### WHAT TO WORK ON:
Somewhere below is a line with "Simulation summary" and, later, a line with "distance 2.483 Å |"; repeat those two lines and all the lines between them, exactly as they are.

[Collected data entries]

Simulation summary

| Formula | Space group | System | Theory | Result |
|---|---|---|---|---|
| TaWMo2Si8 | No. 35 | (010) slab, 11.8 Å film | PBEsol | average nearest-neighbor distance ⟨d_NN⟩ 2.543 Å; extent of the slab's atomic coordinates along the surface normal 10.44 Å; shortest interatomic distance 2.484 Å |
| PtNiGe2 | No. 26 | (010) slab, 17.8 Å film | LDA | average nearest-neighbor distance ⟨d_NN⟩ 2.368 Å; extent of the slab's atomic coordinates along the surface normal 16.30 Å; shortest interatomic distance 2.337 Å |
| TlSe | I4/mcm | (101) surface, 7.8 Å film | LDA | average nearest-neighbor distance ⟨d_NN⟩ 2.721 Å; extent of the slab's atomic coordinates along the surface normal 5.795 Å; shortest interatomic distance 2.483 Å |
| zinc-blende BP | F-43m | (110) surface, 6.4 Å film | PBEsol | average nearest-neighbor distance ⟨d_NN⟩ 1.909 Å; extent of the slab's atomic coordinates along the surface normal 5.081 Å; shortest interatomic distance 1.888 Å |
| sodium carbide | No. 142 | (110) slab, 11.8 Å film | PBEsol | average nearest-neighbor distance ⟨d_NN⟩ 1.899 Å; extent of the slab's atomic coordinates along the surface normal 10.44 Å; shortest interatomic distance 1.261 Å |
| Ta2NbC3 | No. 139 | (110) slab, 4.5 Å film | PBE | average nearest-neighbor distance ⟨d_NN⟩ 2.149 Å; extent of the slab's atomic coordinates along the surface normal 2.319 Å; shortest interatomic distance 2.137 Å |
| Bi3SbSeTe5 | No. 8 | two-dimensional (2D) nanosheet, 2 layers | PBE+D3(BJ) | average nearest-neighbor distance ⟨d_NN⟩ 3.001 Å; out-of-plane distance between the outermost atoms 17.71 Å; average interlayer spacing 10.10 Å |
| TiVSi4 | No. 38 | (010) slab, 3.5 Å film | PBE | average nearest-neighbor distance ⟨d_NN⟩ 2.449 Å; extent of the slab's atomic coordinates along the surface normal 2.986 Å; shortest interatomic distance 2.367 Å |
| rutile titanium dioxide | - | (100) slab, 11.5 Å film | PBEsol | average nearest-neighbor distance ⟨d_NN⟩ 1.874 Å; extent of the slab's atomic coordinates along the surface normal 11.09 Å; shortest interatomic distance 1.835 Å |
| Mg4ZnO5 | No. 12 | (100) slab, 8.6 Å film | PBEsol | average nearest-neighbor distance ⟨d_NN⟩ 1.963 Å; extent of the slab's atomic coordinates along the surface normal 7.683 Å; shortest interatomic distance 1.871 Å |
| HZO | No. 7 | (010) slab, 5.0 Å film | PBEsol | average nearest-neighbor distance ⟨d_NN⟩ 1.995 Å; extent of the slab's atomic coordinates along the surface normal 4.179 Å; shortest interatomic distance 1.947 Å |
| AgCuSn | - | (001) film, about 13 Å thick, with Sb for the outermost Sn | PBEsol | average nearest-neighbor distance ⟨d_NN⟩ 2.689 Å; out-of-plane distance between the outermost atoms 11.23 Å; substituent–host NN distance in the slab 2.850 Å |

--

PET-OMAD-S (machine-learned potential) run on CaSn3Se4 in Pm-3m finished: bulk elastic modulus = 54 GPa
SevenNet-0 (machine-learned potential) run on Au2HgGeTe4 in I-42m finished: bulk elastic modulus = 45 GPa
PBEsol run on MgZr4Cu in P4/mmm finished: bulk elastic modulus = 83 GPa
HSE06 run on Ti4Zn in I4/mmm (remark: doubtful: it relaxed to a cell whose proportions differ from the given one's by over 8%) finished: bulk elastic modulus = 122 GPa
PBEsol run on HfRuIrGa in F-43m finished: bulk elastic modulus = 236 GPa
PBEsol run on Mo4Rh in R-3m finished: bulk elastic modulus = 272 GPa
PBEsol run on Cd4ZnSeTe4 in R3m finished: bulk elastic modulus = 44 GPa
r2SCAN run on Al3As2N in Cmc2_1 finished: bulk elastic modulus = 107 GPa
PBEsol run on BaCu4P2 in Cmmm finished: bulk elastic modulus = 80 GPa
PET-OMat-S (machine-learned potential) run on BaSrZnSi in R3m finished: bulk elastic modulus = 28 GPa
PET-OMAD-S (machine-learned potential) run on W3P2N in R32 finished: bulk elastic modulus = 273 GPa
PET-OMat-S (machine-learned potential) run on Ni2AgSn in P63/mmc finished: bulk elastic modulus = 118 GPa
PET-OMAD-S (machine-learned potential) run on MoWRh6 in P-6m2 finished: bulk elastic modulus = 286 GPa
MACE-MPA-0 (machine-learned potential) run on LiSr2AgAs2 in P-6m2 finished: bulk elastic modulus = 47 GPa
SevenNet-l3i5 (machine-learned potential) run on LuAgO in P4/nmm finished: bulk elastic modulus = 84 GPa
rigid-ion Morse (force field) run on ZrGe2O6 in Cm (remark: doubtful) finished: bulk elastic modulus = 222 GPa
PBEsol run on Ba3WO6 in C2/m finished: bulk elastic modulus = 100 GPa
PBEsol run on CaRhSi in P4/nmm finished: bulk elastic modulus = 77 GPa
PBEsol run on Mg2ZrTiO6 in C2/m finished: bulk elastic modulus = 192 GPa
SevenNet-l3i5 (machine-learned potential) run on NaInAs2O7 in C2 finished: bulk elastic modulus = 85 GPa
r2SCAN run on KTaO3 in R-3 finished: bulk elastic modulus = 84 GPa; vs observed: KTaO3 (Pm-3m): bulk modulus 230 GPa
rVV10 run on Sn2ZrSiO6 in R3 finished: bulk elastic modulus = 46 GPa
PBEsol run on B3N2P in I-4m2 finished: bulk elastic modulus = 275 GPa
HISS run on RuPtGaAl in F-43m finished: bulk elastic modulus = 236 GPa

### FINAL ANSWER:
Simulation summary

| Formula | Space group | System | Theory | Result |
|---|---|---|---|---|
| TaWMo2Si8 | No. 35 | (010) slab, 11.8 Å film | PBEsol | average nearest-neighbor distance ⟨d_NN⟩ 2.543 Å; extent of the slab's atomic coordinates along the surface normal 10.44 Å; shortest interatomic distance 2.484 Å |
| PtNiGe2 | No. 26 | (010) slab, 17.8 Å film | LDA | average nearest-neighbor distance ⟨d_NN⟩ 2.368 Å; extent of the slab's atomic coordinates along the surface normal 16.30 Å; shortest interatomic distance 2.337 Å |
| TlSe | I4/mcm | (101) surface, 7.8 Å film | LDA | average nearest-neighbor distance ⟨d_NN⟩ 2.721 Å; extent of the slab's atomic coordinates along the surface normal 5.795 Å; shortest interatomic distance 2.483 Å |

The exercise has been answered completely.